* Task
Would you return all of this data exactly, leaving nothing out?

* Extracted information
reaction Ru(CH2CHCH2)2(cod)(g) + 3 H2(g) → Ru(s) + 7 C2H4(g), cod: 1,5-cyclooctadiene
functional: ωB97M-V with measured sublimation enthalpies
remark: this method missed its lab check
ΔrH(298 K): 1.08 eV

reaction MoOCl4(g) + 3/2 N2H4(g) → Mo(s) + 3/2 N2(g) + 4 HCl(g) + H2O(g)
functional: CCSD(T) with measured sublimation enthalpies
ΔrH(298 K): -2.38 eV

* Result of this task
reaction Ru(CH2CHCH2)2(cod)(g) + 3 H2(g) → Ru(s) + 7 C2H4(g), cod: 1,5-cyclooctadiene
functional: ωB97M-V with measured sublimation enthalpies
remark: this method missed its lab check
ΔrH(298 K): 1.08 eV

reaction MoOCl4(g) + 3/2 N2H4(g) → Mo(s) + 3/2 N2(g) + 4 HCl(g) + H2O(g)
functional: CCSD(T) with measured sublimation enthalpies
ΔrH(298 K): -2.38 eV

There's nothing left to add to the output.